§ **WHAT YOU HAVE TO DO**:
Repeat exactly, and only, the lines of the entries below from the one with "N 0 28.928 13.268" through the one with "Hf 1.602 30.24 14.128", both ends included.

(Items listed in a dataset)

===============

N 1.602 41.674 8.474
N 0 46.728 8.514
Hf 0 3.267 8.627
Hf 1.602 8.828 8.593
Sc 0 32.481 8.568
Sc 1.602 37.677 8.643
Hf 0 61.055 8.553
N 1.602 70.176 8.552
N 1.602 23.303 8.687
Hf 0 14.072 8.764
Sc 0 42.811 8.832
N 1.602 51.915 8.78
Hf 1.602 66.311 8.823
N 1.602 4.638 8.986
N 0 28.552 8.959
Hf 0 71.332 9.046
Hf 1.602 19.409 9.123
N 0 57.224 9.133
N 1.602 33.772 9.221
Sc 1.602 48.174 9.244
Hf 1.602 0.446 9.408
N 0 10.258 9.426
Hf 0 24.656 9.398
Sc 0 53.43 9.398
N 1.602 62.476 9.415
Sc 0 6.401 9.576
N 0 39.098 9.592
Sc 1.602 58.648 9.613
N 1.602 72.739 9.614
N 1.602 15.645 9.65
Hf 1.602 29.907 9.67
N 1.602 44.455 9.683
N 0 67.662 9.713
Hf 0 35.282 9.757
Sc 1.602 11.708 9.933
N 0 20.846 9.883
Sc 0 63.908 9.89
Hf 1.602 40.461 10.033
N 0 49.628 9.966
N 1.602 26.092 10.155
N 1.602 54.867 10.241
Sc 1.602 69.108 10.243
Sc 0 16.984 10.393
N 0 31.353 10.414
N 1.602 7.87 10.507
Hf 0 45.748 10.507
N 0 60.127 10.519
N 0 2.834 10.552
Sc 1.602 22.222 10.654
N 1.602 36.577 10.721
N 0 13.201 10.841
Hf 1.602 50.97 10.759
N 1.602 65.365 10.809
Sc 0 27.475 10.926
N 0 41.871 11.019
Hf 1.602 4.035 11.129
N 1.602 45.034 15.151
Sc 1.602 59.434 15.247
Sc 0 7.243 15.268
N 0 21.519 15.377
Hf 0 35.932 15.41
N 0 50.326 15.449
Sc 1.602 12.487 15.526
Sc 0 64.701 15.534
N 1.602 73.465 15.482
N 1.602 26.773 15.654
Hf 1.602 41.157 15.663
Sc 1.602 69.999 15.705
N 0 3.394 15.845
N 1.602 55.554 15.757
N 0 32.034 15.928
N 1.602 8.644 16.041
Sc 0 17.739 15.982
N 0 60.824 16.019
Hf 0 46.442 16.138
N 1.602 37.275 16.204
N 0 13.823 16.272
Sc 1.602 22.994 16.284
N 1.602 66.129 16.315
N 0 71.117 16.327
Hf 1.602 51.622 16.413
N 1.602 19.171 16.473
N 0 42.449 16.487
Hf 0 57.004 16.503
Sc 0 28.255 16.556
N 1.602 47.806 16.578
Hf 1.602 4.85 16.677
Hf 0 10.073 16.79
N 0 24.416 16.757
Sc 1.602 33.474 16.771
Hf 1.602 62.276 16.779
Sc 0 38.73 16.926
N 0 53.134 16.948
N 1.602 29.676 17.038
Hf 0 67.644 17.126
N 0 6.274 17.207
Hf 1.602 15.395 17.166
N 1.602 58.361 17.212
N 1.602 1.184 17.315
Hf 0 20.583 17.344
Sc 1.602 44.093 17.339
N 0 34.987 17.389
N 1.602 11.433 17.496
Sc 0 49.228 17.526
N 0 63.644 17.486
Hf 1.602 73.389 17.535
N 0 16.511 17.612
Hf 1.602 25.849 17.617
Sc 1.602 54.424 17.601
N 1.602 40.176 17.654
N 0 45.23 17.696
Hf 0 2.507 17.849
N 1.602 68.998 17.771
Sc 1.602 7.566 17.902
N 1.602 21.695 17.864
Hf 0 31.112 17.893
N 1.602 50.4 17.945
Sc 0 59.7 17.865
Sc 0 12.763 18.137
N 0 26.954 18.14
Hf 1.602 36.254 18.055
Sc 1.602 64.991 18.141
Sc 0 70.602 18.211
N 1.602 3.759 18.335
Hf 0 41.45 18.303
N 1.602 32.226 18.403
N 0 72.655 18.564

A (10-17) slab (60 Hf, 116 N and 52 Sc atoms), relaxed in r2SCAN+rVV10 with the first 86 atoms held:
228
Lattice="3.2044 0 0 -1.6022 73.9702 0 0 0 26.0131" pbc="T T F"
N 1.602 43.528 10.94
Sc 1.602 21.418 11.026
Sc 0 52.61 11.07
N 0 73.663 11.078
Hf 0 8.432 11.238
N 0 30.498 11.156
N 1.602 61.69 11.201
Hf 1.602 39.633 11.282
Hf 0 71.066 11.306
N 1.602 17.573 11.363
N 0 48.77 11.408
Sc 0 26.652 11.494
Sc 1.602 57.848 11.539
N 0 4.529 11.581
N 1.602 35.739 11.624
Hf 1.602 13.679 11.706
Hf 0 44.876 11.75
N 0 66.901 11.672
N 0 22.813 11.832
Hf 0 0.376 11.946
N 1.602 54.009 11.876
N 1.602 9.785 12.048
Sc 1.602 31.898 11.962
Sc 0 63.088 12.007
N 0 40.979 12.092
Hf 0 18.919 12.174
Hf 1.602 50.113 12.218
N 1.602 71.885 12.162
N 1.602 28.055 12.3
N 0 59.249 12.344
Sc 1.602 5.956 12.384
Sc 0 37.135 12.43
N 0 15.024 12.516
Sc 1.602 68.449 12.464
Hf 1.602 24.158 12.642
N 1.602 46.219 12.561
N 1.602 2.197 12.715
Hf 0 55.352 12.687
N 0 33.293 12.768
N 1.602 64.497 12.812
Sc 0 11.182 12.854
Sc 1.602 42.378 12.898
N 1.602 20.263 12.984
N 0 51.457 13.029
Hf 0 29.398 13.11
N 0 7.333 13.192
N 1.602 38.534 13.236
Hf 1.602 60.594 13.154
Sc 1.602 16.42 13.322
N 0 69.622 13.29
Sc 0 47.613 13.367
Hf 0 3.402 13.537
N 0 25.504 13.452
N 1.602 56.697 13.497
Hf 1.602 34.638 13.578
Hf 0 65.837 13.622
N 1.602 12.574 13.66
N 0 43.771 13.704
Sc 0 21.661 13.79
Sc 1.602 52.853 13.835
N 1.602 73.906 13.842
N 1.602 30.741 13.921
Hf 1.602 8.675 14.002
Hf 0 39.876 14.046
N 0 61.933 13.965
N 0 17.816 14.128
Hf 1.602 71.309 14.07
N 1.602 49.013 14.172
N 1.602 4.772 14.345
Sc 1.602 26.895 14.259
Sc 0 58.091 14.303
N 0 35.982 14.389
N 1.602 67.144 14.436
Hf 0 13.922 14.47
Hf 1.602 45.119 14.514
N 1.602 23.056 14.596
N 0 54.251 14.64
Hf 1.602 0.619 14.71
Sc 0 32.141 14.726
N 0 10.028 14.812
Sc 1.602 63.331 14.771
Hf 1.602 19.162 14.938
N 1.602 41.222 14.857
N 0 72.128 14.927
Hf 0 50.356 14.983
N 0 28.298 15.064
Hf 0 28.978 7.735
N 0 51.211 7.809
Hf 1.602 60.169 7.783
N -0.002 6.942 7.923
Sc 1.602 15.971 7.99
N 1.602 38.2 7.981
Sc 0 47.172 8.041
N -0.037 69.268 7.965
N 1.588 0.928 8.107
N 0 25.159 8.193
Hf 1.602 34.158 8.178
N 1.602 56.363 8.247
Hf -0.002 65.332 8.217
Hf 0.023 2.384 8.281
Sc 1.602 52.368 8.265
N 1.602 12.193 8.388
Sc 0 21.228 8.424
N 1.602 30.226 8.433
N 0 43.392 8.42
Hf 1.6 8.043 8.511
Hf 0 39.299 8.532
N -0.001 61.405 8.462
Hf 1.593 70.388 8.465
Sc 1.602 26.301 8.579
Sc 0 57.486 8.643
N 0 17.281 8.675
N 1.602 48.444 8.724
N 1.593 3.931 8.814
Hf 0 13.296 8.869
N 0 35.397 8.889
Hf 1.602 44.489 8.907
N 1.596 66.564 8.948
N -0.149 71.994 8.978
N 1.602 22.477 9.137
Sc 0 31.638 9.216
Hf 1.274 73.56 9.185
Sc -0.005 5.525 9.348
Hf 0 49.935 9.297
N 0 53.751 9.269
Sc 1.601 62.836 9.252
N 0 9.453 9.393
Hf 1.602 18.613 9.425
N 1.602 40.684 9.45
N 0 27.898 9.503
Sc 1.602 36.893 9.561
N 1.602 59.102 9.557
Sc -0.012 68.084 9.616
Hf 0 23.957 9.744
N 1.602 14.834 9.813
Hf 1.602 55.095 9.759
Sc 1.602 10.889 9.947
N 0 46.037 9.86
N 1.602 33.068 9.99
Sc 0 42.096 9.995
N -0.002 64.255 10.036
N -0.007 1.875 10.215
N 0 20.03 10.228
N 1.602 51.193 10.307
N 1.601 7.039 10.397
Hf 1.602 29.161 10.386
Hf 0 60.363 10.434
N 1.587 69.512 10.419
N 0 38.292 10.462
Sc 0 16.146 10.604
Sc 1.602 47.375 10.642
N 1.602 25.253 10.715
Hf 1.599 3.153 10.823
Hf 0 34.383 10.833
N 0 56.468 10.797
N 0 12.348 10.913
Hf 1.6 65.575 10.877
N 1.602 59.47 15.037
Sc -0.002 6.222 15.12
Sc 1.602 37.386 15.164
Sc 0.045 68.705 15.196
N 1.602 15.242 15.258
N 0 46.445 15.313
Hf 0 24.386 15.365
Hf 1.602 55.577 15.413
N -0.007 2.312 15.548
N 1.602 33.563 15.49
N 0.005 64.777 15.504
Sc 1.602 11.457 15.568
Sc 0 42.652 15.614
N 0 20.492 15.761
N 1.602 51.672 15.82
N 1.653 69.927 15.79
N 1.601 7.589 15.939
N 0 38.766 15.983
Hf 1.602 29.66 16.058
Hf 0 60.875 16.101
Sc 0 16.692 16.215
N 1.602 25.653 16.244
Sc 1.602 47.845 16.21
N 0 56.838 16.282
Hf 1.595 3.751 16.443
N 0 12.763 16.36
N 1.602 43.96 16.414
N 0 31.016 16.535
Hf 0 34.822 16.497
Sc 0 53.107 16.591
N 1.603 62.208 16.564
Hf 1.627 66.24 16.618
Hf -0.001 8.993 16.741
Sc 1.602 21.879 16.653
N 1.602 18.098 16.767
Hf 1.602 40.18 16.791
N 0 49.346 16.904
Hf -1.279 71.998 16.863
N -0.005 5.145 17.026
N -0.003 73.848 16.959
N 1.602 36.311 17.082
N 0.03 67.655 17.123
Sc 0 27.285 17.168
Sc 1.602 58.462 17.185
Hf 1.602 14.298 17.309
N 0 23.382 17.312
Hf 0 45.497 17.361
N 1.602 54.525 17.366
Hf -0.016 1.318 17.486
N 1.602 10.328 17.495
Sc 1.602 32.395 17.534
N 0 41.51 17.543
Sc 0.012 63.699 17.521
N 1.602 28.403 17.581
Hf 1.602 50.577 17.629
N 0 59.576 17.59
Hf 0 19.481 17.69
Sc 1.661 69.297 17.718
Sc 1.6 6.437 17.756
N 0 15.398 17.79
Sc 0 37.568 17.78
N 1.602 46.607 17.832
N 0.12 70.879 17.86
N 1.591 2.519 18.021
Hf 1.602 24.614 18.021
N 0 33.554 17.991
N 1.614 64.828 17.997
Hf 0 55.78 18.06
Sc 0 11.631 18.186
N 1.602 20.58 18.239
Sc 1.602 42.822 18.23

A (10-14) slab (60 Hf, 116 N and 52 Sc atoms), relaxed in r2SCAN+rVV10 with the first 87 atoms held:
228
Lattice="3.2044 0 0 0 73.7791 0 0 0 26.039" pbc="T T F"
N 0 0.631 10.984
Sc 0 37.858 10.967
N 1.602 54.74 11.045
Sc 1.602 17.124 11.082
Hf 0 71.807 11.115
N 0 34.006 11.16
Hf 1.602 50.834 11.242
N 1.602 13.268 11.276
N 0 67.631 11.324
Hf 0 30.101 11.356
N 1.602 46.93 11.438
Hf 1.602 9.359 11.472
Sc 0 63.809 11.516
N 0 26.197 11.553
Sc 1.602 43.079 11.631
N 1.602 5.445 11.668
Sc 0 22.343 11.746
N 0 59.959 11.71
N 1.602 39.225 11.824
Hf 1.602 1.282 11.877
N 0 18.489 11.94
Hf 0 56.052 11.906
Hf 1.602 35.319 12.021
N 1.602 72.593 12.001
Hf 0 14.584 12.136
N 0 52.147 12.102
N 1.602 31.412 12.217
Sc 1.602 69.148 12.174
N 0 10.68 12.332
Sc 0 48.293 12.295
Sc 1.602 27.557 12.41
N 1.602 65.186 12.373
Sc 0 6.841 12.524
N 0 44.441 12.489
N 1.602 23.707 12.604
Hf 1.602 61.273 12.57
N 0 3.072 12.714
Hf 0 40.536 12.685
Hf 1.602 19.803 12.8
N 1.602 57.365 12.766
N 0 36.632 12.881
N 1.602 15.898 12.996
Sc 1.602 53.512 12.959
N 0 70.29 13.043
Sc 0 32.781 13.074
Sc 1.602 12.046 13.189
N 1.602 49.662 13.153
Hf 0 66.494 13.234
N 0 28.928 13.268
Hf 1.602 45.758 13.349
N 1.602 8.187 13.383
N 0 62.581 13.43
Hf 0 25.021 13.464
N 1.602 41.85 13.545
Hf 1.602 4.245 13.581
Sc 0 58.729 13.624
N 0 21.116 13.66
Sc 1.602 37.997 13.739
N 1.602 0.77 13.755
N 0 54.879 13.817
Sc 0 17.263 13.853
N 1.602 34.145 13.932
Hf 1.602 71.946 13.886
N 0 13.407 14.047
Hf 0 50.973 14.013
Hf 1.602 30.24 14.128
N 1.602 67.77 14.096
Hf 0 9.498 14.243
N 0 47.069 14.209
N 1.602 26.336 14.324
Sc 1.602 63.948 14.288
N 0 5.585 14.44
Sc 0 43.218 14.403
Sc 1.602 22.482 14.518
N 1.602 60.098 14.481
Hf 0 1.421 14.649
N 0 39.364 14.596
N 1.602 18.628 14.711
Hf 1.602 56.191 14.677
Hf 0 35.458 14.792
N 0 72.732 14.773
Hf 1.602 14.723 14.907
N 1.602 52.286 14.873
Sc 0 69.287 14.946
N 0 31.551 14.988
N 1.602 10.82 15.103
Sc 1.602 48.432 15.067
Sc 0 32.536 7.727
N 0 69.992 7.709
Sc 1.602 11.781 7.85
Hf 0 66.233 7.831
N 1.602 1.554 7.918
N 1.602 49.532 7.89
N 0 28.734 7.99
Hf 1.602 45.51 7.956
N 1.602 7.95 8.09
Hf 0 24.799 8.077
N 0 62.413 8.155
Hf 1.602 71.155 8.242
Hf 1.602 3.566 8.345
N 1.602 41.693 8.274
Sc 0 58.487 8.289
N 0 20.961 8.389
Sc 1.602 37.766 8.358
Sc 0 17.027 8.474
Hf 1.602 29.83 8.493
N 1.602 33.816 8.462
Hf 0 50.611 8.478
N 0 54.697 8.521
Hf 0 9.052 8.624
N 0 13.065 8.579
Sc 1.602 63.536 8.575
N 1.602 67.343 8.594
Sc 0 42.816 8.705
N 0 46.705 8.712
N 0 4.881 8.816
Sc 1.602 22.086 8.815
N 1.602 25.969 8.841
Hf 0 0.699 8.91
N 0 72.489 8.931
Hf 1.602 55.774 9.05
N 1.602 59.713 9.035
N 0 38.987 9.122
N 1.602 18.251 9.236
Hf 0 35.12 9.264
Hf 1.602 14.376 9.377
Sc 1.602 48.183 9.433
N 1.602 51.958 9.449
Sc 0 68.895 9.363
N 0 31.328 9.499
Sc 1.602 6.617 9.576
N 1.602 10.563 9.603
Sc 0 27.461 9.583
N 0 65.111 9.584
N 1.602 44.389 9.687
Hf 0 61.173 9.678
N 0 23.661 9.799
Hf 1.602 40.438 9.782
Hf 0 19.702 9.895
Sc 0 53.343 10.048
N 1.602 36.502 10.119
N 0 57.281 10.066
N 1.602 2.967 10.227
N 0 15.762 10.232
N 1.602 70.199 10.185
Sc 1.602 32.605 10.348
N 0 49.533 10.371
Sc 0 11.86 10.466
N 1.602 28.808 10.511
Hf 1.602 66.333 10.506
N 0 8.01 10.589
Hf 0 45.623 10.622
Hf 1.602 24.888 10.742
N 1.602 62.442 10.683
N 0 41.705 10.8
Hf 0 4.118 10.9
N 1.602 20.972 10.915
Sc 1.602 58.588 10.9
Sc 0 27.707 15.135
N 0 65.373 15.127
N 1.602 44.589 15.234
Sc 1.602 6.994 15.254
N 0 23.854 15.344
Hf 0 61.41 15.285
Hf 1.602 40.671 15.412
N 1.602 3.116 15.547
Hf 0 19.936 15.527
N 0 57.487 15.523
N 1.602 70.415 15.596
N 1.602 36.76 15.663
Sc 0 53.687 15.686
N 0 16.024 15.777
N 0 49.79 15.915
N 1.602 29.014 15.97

===============

§ **FINAL ANSWER**:
N 0 28.928 13.268
Hf 1.602 45.758 13.349
N 1.602 8.187 13.383
N 0 62.581 13.43
Hf 0 25.021 13.464
N 1.602 41.85 13.545
Hf 1.602 4.245 13.581
Sc 0 58.729 13.624
N 0 21.116 13.66
Sc 1.602 37.997 13.739
N 1.602 0.77 13.755
N 0 54.879 13.817
Sc 0 17.263 13.853
N 1.602 34.145 13.932
Hf 1.602 71.946 13.886
N 0 13.407 14.047
Hf 0 50.973 14.013
Hf 1.602 30.24 14.128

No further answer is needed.